Begin at the line containing "Ta2Nb6Co, Immm, -, DFT-HSE06, -, DOS" in the entries below and end at the line containing "LaFe(11-20) surface, R-3m, t_film"; transcribe that range exactly and nothing outside it.

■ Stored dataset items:
┌──

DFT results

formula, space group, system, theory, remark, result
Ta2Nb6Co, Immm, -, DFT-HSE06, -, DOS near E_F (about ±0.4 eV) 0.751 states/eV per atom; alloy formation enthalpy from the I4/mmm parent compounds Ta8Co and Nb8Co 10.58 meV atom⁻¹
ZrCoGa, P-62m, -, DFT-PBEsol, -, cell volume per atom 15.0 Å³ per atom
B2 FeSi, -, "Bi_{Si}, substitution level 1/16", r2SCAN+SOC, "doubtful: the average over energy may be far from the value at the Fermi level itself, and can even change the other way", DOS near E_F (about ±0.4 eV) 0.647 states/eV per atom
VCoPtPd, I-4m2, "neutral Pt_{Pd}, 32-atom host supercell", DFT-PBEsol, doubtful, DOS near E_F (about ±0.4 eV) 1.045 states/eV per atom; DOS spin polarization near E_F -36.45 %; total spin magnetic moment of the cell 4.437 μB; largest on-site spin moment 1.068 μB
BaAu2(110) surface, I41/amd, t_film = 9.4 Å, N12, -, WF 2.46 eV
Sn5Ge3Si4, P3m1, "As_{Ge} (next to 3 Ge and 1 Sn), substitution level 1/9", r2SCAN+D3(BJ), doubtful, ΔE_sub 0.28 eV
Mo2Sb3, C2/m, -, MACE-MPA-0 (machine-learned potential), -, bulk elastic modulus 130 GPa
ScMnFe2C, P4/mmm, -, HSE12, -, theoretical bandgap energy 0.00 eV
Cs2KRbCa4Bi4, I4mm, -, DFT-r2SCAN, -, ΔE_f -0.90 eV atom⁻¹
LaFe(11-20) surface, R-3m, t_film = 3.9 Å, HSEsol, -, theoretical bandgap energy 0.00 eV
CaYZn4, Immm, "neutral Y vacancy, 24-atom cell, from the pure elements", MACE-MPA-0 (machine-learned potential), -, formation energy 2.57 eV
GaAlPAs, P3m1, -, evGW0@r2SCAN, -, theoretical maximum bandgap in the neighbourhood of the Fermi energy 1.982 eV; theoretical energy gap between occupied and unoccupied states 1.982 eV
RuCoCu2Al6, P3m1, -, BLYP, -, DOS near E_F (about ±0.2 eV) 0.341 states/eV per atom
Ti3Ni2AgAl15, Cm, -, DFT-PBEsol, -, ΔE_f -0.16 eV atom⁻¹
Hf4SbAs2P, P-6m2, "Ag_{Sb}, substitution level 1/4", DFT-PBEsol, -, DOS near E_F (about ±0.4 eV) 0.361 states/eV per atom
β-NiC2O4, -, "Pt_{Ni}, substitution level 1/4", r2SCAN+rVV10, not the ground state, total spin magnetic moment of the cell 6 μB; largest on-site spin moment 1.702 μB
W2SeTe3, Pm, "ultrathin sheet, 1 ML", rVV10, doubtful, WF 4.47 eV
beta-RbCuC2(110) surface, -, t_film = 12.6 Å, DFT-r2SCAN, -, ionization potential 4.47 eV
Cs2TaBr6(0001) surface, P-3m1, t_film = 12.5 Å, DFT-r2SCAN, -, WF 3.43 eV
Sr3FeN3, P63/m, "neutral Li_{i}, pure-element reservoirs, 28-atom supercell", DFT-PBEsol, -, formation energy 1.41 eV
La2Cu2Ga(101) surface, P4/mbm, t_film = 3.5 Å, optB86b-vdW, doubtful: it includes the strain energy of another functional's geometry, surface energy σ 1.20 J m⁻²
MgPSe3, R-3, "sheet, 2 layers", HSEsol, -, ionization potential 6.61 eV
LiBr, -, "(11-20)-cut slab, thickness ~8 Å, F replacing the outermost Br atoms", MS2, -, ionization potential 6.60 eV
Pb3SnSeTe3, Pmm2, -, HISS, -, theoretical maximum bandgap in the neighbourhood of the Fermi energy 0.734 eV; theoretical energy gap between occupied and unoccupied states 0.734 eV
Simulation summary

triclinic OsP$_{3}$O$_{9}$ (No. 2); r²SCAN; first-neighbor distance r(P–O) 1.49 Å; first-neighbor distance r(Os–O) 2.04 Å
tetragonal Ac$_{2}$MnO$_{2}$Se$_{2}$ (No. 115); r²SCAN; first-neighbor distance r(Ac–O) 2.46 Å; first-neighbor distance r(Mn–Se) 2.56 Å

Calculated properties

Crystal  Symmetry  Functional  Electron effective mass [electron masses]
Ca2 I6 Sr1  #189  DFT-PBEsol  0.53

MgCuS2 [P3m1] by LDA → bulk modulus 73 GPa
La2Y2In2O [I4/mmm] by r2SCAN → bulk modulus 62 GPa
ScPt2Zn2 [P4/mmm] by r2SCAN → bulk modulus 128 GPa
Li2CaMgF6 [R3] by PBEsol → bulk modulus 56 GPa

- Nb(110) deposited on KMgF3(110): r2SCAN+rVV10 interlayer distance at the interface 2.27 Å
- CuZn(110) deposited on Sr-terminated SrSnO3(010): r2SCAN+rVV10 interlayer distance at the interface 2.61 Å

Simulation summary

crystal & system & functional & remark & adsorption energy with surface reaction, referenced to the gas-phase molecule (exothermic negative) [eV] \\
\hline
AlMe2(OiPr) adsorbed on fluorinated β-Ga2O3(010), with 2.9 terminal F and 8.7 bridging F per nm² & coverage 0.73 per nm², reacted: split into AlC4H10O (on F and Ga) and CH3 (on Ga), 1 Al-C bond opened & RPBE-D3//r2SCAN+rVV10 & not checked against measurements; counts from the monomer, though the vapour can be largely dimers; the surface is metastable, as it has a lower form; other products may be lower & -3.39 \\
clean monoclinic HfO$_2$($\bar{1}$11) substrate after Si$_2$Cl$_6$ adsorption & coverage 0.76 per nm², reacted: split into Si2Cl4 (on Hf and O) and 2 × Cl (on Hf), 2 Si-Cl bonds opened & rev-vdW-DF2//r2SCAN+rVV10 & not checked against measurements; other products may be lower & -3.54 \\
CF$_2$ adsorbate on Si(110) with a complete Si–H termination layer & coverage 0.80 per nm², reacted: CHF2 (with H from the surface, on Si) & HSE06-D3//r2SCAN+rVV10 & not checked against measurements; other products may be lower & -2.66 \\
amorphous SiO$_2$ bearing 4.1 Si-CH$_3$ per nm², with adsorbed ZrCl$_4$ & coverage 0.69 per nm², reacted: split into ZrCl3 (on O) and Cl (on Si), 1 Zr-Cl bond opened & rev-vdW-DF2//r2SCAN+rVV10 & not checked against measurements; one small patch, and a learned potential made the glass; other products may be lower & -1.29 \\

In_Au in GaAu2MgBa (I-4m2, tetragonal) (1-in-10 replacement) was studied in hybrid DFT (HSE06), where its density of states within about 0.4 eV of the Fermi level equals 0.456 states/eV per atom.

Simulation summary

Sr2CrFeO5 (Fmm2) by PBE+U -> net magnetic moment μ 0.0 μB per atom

└──

■ Finished task:
Ta2Nb6Co, Immm, -, DFT-HSE06, -, DOS near E_F (about ±0.4 eV) 0.751 states/eV per atom; alloy formation enthalpy from the I4/mmm parent compounds Ta8Co and Nb8Co 10.58 meV atom⁻¹
ZrCoGa, P-62m, -, DFT-PBEsol, -, cell volume per atom 15.0 Å³ per atom
B2 FeSi, -, "Bi_{Si}, substitution level 1/16", r2SCAN+SOC, "doubtful: the average over energy may be far from the value at the Fermi level itself, and can even change the other way", DOS near E_F (about ±0.4 eV) 0.647 states/eV per atom
VCoPtPd, I-4m2, "neutral Pt_{Pd}, 32-atom host supercell", DFT-PBEsol, doubtful, DOS near E_F (about ±0.4 eV) 1.045 states/eV per atom; DOS spin polarization near E_F -36.45 %; total spin magnetic moment of the cell 4.437 μB; largest on-site spin moment 1.068 μB
BaAu2(110) surface, I41/amd, t_film = 9.4 Å, N12, -, WF 2.46 eV
Sn5Ge3Si4, P3m1, "As_{Ge} (next to 3 Ge and 1 Sn), substitution level 1/9", r2SCAN+D3(BJ), doubtful, ΔE_sub 0.28 eV
Mo2Sb3, C2/m, -, MACE-MPA-0 (machine-learned potential), -, bulk elastic modulus 130 GPa
ScMnFe2C, P4/mmm, -, HSE12, -, theoretical bandgap energy 0.00 eV
Cs2KRbCa4Bi4, I4mm, -, DFT-r2SCAN, -, ΔE_f -0.90 eV atom⁻¹
LaFe(11-20) surface, R-3m, t_film = 3.9 Å, HSEsol, -, theoretical bandgap energy 0.00 eV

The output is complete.